WHAT TO PRODUCE:
Go to the line holding "Mo 4.536 4.467 12.691" in the entries below and write out exactly every line down to and including the line holding "Mo 2.275 3.43 10.737".

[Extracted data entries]
──────────────────────────────

Si 4.529 2.307 14.1
Si 4.546 6.841 14.219
Mo 2.272 1.094 14.675
Mo 6.813 1.067 14.654
Mo 2.331 5.602 14.74
Mo -2.271 5.658 14.683
Si -0.014 6.832 15.095
Si -0.005 0.039 15.303
Si -0.064 4.426 15.261
Si 4.536 4.542 15.336
Si 4.537 0.195 15.406
Si 2.07 3.276 15.844
Si 6.563 3.271 15.809
Si 2.4 7.842 15.835
Si -2.386 7.87 15.833

A slab (20 Mo, 1 O and 48 Si atoms), relaxed in rev-vdW-DF2 with the first 20 atoms held:
69
Lattice="9.0932 0 0 -4.5466 9.0856 0 0 0 24" pbc="T T F"
Si 2.273 3.452 5.5
Si 6.82 3.452 5.5
Si -2.273 7.995 5.5
Si 2.273 7.995 5.5
Si 0 2.289 6.172
Si 4.546 2.289 6.172
Si 0 6.832 6.172
Si 4.546 6.832 6.172
Mo 2.273 1.168 6.82
Mo 6.82 1.168 6.82
Mo -2.273 5.711 6.82
Mo 2.273 5.711 6.82
Si 0 0.047 7.468
Si 4.546 0.047 7.468
Si 0 4.59 7.468
Si 4.546 4.59 7.468
Si 2.273 3.426 8.141
Si 6.82 3.426 8.141
Si -2.273 7.969 8.141
Si 2.273 7.969 8.141
Mo 0.002 2.301 8.802
Mo 4.546 2.298 8.812
Mo 0.002 6.833 8.807
Mo 4.544 6.833 8.798
Si 2.27 1.161 9.393
Si 6.821 1.168 9.405
Si -2.274 5.699 9.401
Si 2.273 5.705 9.4
Si 4.543 0.003 10.086
Si 9.079 0.003 10.083
Si 0.01 4.563 10.138
Si 4.552 4.553 10.101
Mo -2.289 7.955 10.745
Mo 2.267 3.418 10.77
Mo 6.836 3.437 10.782
Mo 2.271 7.966 10.752
Si 0.012 2.308 11.417
Si 4.575 2.296 11.422
Si 4.546 6.832 11.417
Si -0.005 6.853 11.435
Si 2.229 1.056 12.032
Si 6.783 1.138 12.076
Si -2.248 5.689 12.098
Si 2.293 5.697 12.059
Mo 9.073 0.002 12.699
Mo 4.554 4.576 12.723
Mo -0.026 9.082 12.699
Mo 0.025 4.575 12.797
Si 2.63 3.104 13.205
Si -2.298 7.928 13.338
Si 2.24 7.971 13.334
Si 6.791 3.426 13.375
Si -0.195 2.124 14.016
Si -0.06 6.895 14.177
Si 4.509 6.856 14.169
O 1.584 3.952 14.28
Si 4.51 2.329 14.453
Mo 2.22 1.033 14.641
Mo 2.262 5.817 14.625
Mo 6.736 1.108 14.651
Mo -2.323 5.659 14.664
Si -0.099 9.066 15.316
Si 4.424 9.052 15.318
Si 4.45 4.664 15.407
Si -0.229 4.922 15.731
Si 1.166 2.95 15.859
Si 6.533 3.352 15.878
Si -2.58 7.843 15.879
Si 2.032 7.948 15.923

A slab (20 Mo, 1 O and 48 Si atoms), relaxed in rev-vdW-DF2 with the first 20 atoms held:
69
Lattice="9.0932 0 0 -4.5466 9.0856 0 0 0 24" pbc="T T F"
Si 2.273 3.452 5.5
Si 6.82 3.452 5.5
Si -2.273 7.995 5.5
Si 2.273 7.995 5.5
Si 0 2.289 6.172
Si 4.546 2.289 6.172
Si 0 6.832 6.172
Si 4.546 6.832 6.172
Mo 2.273 1.168 6.82
Mo 6.82 1.168 6.82
Mo -2.273 5.711 6.82
Mo 2.273 5.711 6.82
Si 0 0.047 7.468
Si 4.546 0.047 7.468
Si 0 4.59 7.468
Si 4.546 4.59 7.468
Si 2.273 3.426 8.141
Si 6.82 3.426 8.141
Si -2.273 7.969 8.141
Si 2.273 7.969 8.141
Mo -0.001 2.296 8.778
Mo 4.548 2.289 8.787
Mo 0.003 6.838 8.802
Mo 4.545 6.84 8.778
Si 2.276 1.165 9.404
Si 6.82 1.165 9.407
Si -2.276 5.705 9.412
Si 2.275 5.703 9.409
Si 0.006 0.02 10.105
Si 4.546 0.006 10.099
Si -0.003 4.547 10.098
Si 4.545 4.536 10.078
Mo 2.275 3.432 10.74
Mo 6.82 3.429 10.743
Mo -2.286 7.955 10.754
Mo 2.285 7.962 10.769
Si 0 2.324 11.411
Si 4.555 2.298 11.437
Si -0.005 6.827 11.431
Si 4.534 6.793 11.386
Si 6.837 1.13 12.079
Si 2.274 1.154 12.07
Si -2.316 5.69 12.116
Si 2.261 5.66 12.114
Mo 0.043 0.118 12.674
Mo 4.536 4.467 12.691
Mo -0.014 4.563 12.728
Mo 0.004 9.083 12.701
Si 2.271 3.396 13.33
Si 6.811 3.397 13.318
Si 2.319 7.878 13.332
Si -2.21 7.955 13.311
O 4.218 7.279 13.446
Si 4.539 2.228 14.125
Si -0.007 2.309 14.109
Si -0.004 6.837 14.222
Mo 2.274 1.089 14.672
Mo 6.83 1.071 14.656
Mo 2.212 5.603 14.734
Mo -2.275 5.653 14.68
Si 4.554 6.821 15.082
Si 4.546 0.039 15.306
Si 4.497 4.416 15.266
Si -0.055 4.519 15.333
Si 0.003 0.186 15.4
Si 2.085 3.272 15.842
Si 6.718 3.292 15.816
Si 2.127 7.847 15.835
Si -2.204 7.867 15.822

A slab (20 Mo, 1 O and 48 Si atoms), relaxed in rev-vdW-DF2 with the first 20 atoms held:
69
Lattice="9.0932 0 0 -4.5466 9.0856 0 0 0 24" pbc="T T F"
Si 2.273 3.452 5.5
Si 6.82 3.452 5.5
Si -2.273 7.995 5.5
Si 2.273 7.995 5.5
Si 0 2.289 6.172
Si 4.546 2.289 6.172
Si 0 6.832 6.172
Si 4.546 6.832 6.172
Mo 2.273 1.168 6.82
Mo 6.82 1.168 6.82
Mo -2.273 5.711 6.82
Mo 2.273 5.711 6.82
Si 0 0.047 7.468
Si 4.546 0.047 7.468
Si 0 4.59 7.468
Si 4.546 4.59 7.468
Si 2.273 3.426 8.141
Si 6.82 3.426 8.141
Si -2.273 7.969 8.141
Si 2.273 7.969 8.141
Mo 0 2.294 8.777
Mo 4.547 2.287 8.786
Mo 0 6.838 8.8
Mo 4.547 6.842 8.777
Si 2.274 1.164 9.402
Si 6.82 1.164 9.403
Si -2.279 5.705 9.41
Si 2.28 5.705 9.41
Si 0.001 0.007 10.104
Si 4.547 0.005 10.095
Si 0.002 4.547 10.093
Si 4.548 4.544 10.085
Mo 2.275 3.43 10.737
Mo 6.818 3.43 10.737
Mo -2.286 7.959 10.761
Mo 2.286 7.96 10.761
Si 0.001 2.326 11.405
Si 4.548 2.292 11.427
Si 0.001 6.824 11.425
Si 4.547 6.795 11.464
Si 2.252 1.15 12.067
Si 6.843 1.15 12.067
Si -2.289 5.672 12.108
Si 2.29 5.674 12.111
Mo 4.548 0.003 12.694
Mo 0.003 0.121 12.676
Mo 4.544 4.441 12.693
Mo -0.001 4.564 12.726
Si 2.274 3.394 13.322
Si 6.822 3.395 13.32
O 4.544 7.211 13.316
Si -2.176 7.934 13.307
Si 2.176 7.935 13.308
Si 4.537 2.219 14.117
Si -0.012 2.303 14.096
Si -0.002 6.841 14.267
Mo 2.272 1.078 14.656
Mo 6.825 1.083 14.656
Mo -2.248 5.633 14.69
Mo 2.246 5.633 14.692
Si 4.544 6.794 14.973
Si 4.545 0.025 15.317
Si 4.485 4.409 15.272
Si -0.036 4.524 15.332
Si -0.002 0.157 15.357
Si 2.046 3.271 15.821
Si 6.667 3.285 15.825
Si -2.278 7.856 15.818
Si 2.247 7.863 15.824

A slab (20 Mo, 1 O and 48 Si atoms), relaxed in rev-vdW-DF2 with the first 20 atoms held:
69
Lattice="9.0932 0 0 -4.5466 9.0856 0 0 0 24" pbc="T T F"
Si 2.273 3.452 5.5
Si 6.82 3.452 5.5
Si -2.273 7.995 5.5
Si 2.273 7.995 5.5
Si 0 2.289 6.172
Si 4.546 2.289 6.172
Si 0 6.832 6.172
Si 4.546 6.832 6.172
Mo 2.273 1.168 6.82
Mo 6.82 1.168 6.82
Mo -2.273 5.711 6.82
Mo 2.273 5.711 6.82
Si 0 0.047 7.468
Si 4.546 0.047 7.468
Si 0 4.59 7.468
Si 4.546 4.59 7.468
Si 2.273 3.426 8.141
Si 6.82 3.426 8.141
Si -2.273 7.969 8.141
Si 2.273 7.969 8.141
Mo 0.004 2.302 8.794
Mo 4.542 2.291 8.792
Mo -0.004 6.831 8.821
Mo 4.544 6.833 8.833
Si 2.277 1.157 9.399
Si 6.818 1.167 9.394
Si -2.267 5.704 9.412
Si 2.282 5.693 9.406
Si 0.009 0.044 10.085
Si 4.553 0.01 10.097
Si 0 4.545 10.101
Si 4.541 4.505 10.077
Mo 2.298 3.409 10.746
Mo 2.215 7.982 10.671
Mo 6.82 3.428 10.76
Mo -2.294 7.956 10.782
Si 0.023 2.331 11.433
Si 4.565 2.297 11.44
Si 4.641 6.675 11.385
Si -0.01 6.827 11.455
Si 2.325 1.155 12.068
Si 6.824 1.166 12.066
Si 2.187 5.556 12.079
Si -2.248 5.669 12.138
O 3.521 7.704 12.348
Mo 4.554 4.534 12.745
Mo 0.041 9.067 12.72
Mo 0.138 0.226 12.76
Mo -0.019 4.54 12.75
Si 2.31 3.381 13.349
Si 6.817 3.384 13.34
Si -2.293 7.932 13.359
Si 2.122 7.841 13.473
Si 4.564 2.225 14.185
Si 0.015 2.304 14.214
Si -0.024 6.795 14.265
Mo 6.857 1.054 14.627
Mo 2.295 1.081 14.667
Mo -2.249 5.615 14.692
Mo 2.273 5.628 14.662
Si 4.617 6.707 14.663
Si 0.064 0.003 15.335
Si 0.071 9.075 15.338
Si 4.531 4.404 15.379
Si -0.013 4.52 15.361
Si 2.1 3.276 15.843
Si 6.785 3.254 15.843
Si 2.523 7.837 15.915
Si -2.041 7.85 15.878

A slab (20 Mo, 1 O and 48 Si atoms), relaxed in rev-vdW-DF2 with the first 20 atoms held:
69
Lattice="9.0932 0 0 -4.5466 9.0856 0 0 0 24" pbc="T T F"
Si 2.273 3.452 5.5
Si 6.82 3.452 5.5
Si -2.273 7.995 5.5
Si 2.273 7.995 5.5
Si 0 2.289 6.172
Si 4.546 2.289 6.172
Si 0 6.832 6.172
Si 4.546 6.832 6.172
Mo 2.273 1.168 6.82
Mo 6.82 1.168 6.82
Mo -2.273 5.711 6.82
Mo 2.273 5.711 6.82
Si 0 0.047 7.468
Si 4.546 0.047 7.468
Si 0 4.59 7.468
Si 4.546 4.59 7.468
Si 2.273 3.426 8.141
Si 6.82 3.426 8.141
Si -2.273 7.969 8.141
Si 2.273 7.969 8.141
Mo 0.005 2.289 8.81
Mo 4.556 2.285 8.815
Mo 0.006 6.839 8.795
Mo 4.532 6.844 8.822
Si 2.273 1.16 9.4
Si 6.828 1.164 9.409
Si -2.278 5.702 9.399
Si 2.274 5.707 9.415
Si -0.001 0.01 10.114
Si 4.535 0.004 10.083
Si 0.011 4.531 10.085
Si 4.557 4.552 10.107
Mo 2.289 3.415 10.762
Mo 6.841 3.423 10.762
Mo -2.277 7.972 10.762
Mo 2.279 7.981 10.823
Si -0.08 6.783 11.345
Si 0.024 2.307 11.44
Si 4.568 2.285 11.429
Si 4.533 6.851 11.459
Si 2.282 1.146 12.077
Si 6.896 1.185 12.119
Si 2.286 5.618 12.098
Si -2.273 5.669 12.079
Mo 4.587 4.54 12.716
Mo 0.022 4.587 12.716
Mo 0.073 9.063 12.694
Mo 0.052 0.028 12.755
O 1.691 7.754 12.817
Si 6.848 3.405 13.346
Si -2.188 7.941 13.328
Si 2.3 3.386 13.364
Si 4.662 6.693 14.135
Si 2.762 7.989 14.109
Si 0.054 2.307 14.182
Si 4.584 2.325 14.181
Si -0.039 6.741 14.267
Mo 2.341 1.097 14.622
Mo 6.841 1.194 14.685
Mo 2.309 5.543 14.734
Mo -2.243 5.629 14.662
Si 4.556 0.108 15.304
Si 0.044 4.481 15.344
Si 4.632 4.498 15.355
Si 0.028 0.215 15.494
Si -2.617 7.857 15.802
Si 2.529 3.309 15.895
Si 6.989 3.35 15.902
Si 1.497 7.561 16.179

A slab (20 Mo, 1 O and 48 Si atoms), relaxed in rev-vdW-DF2 with the first 20 atoms held:
69
Lattice="9.0932 0 0 -4.5466 9.0856 0 0 0 24" pbc="T T F"
Si 2.273 3.452 5.5
Si 6.82 3.452 5.5
Si -2.273 7.995 5.5
Si 2.273 7.995 5.5
Si 0 2.289 6.172
Si 4.546 2.289 6.172
Si 0 6.832 6.172
Si 4.546 6.832 6.172
Mo 2.273 1.168 6.82
Mo 6.82 1.168 6.82
Mo -2.273 5.711 6.82
Mo 2.273 5.711 6.82
Si 0 0.047 7.468
Si 4.546 0.047 7.468
Si 0 4.59 7.468
Si 4.546 4.59 7.468
Si 2.273 3.426 8.141
Si 6.82 3.426 8.141
Si -2.273 7.969 8.141
Si 2.273 7.969 8.141
Mo -0.001 2.281 8.807
Mo 4.55 2.31 8.814
Mo 4.546 6.825 8.814
Mo 0.003 6.854 8.752
Si 2.26 1.174 9.409
Si 6.84 1.15 9.409
Si -2.269 5.705 9.414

──────────────────────────────

TASK RESPONSE:
Mo 4.536 4.467 12.691
Mo -0.014 4.563 12.728
Mo 0.004 9.083 12.701
Si 2.271 3.396 13.33
Si 6.811 3.397 13.318
Si 2.319 7.878 13.332
Si -2.21 7.955 13.311
O 4.218 7.279 13.446
Si 4.539 2.228 14.125
Si -0.007 2.309 14.109
Si -0.004 6.837 14.222
Mo 2.274 1.089 14.672
Mo 6.83 1.071 14.656
Mo 2.212 5.603 14.734
Mo -2.275 5.653 14.68
Si 4.554 6.821 15.082
Si 4.546 0.039 15.306
Si 4.497 4.416 15.266
Si -0.055 4.519 15.333
Si 0.003 0.186 15.4
Si 2.085 3.272 15.842
Si 6.718 3.292 15.816
Si 2.127 7.847 15.835
Si -2.204 7.867 15.822

A slab (20 Mo, 1 O and 48 Si atoms), relaxed in rev-vdW-DF2 with the first 20 atoms held:
69
Lattice="9.0932 0 0 -4.5466 9.0856 0 0 0 24" pbc="T T F"
Si 2.273 3.452 5.5
Si 6.82 3.452 5.5
Si -2.273 7.995 5.5
Si 2.273 7.995 5.5
Si 0 2.289 6.172
Si 4.546 2.289 6.172
Si 0 6.832 6.172
Si 4.546 6.832 6.172
Mo 2.273 1.168 6.82
Mo 6.82 1.168 6.82
Mo -2.273 5.711 6.82
Mo 2.273 5.711 6.82
Si 0 0.047 7.468
Si 4.546 0.047 7.468
Si 0 4.59 7.468
Si 4.546 4.59 7.468
Si 2.273 3.426 8.141
Si 6.82 3.426 8.141
Si -2.273 7.969 8.141
Si 2.273 7.969 8.141
Mo 0 2.294 8.777
Mo 4.547 2.287 8.786
Mo 0 6.838 8.8
Mo 4.547 6.842 8.777
Si 2.274 1.164 9.402
Si 6.82 1.164 9.403
Si -2.279 5.705 9.41
Si 2.28 5.705 9.41
Si 0.001 0.007 10.104
Si 4.547 0.005 10.095
Si 0.002 4.547 10.093
Si 4.548 4.544 10.085
Mo 2.275 3.43 10.737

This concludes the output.